AIM OF THE TASK: Begin at the line containing "ML-r2SCAN+rVV10 predicts that monolayer" in the entries below and end at the line containing "ML-r2SCAN predicts that the (11-1)"; transcribe that range exactly and nothing outside it.

(Stored items)
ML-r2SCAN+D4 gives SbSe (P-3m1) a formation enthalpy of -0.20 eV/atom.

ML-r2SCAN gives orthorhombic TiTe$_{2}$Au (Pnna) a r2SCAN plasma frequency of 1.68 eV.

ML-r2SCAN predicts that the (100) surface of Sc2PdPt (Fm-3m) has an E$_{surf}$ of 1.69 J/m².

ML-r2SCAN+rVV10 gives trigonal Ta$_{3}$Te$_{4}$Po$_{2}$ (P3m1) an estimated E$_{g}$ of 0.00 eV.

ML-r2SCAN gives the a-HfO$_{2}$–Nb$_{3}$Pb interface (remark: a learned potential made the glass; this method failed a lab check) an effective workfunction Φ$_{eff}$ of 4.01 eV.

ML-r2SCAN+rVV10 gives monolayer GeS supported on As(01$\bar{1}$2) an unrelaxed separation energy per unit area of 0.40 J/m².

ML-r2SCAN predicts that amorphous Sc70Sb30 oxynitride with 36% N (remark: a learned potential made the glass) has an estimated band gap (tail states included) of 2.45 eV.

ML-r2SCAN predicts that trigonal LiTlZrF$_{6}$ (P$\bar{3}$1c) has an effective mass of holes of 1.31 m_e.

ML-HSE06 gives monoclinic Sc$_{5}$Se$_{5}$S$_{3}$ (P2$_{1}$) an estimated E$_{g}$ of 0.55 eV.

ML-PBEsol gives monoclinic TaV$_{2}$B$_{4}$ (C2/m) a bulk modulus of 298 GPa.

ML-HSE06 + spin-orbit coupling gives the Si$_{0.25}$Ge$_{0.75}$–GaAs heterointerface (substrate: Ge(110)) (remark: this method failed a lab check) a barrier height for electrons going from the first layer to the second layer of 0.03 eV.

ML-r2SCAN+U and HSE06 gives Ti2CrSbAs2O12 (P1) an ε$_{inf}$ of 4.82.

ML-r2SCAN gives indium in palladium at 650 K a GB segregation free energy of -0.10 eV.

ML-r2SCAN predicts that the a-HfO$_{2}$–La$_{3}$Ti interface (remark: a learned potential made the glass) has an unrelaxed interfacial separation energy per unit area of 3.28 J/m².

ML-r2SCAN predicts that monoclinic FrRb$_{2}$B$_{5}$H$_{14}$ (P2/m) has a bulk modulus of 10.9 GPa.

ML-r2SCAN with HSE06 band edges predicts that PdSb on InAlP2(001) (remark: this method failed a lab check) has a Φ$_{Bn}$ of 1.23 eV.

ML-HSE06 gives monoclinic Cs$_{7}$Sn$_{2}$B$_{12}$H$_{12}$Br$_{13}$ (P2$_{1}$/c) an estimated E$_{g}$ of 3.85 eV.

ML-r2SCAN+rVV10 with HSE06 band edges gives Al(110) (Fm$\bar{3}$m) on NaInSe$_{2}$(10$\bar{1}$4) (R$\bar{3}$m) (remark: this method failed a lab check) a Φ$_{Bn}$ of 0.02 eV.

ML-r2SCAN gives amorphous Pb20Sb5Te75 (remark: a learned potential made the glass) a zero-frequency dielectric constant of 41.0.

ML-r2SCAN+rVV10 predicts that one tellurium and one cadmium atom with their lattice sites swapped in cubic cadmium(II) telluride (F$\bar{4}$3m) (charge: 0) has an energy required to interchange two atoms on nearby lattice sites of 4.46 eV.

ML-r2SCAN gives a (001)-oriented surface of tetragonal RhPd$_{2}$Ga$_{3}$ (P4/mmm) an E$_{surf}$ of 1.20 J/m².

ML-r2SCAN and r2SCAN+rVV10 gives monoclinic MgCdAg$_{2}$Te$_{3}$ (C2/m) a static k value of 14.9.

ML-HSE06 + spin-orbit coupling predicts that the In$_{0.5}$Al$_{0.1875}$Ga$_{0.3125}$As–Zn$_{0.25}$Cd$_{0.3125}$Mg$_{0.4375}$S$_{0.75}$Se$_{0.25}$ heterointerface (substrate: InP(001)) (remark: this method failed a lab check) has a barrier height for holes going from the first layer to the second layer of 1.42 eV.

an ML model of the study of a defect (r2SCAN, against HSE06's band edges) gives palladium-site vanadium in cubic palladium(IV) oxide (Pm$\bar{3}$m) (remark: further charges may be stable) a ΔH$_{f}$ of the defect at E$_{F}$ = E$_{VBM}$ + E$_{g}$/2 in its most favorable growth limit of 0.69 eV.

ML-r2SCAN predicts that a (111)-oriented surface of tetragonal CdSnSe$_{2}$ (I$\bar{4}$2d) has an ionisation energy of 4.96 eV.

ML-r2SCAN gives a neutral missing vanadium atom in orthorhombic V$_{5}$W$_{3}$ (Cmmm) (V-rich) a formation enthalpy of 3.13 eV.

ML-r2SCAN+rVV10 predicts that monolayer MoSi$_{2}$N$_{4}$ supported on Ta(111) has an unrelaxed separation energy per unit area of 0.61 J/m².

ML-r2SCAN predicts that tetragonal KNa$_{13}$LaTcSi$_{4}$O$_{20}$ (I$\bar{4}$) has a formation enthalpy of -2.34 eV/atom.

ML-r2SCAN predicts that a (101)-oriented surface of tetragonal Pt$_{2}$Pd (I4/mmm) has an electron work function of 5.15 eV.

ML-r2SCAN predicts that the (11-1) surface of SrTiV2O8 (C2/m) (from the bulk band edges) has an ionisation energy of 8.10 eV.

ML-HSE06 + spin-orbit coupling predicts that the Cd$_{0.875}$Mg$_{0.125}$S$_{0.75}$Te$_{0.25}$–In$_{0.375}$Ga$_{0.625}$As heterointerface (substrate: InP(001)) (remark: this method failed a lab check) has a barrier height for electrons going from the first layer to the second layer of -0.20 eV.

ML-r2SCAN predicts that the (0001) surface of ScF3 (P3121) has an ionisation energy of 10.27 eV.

PROBLEM SOLUTION:
ML-r2SCAN+rVV10 predicts that monolayer MoSi$_{2}$N$_{4}$ supported on Ta(111) has an unrelaxed separation energy per unit area of 0.61 J/m².

ML-r2SCAN predicts that tetragonal KNa$_{13}$LaTcSi$_{4}$O$_{20}$ (I$\bar{4}$) has a formation enthalpy of -2.34 eV/atom.

ML-r2SCAN predicts that a (101)-oriented surface of tetragonal Pt$_{2}$Pd (I4/mmm) has an electron work function of 5.15 eV.

ML-r2SCAN predicts that the (11-1) surface of SrTiV2O8 (C2/m) (from the bulk band edges) has an ionisation energy of 8.10 eV.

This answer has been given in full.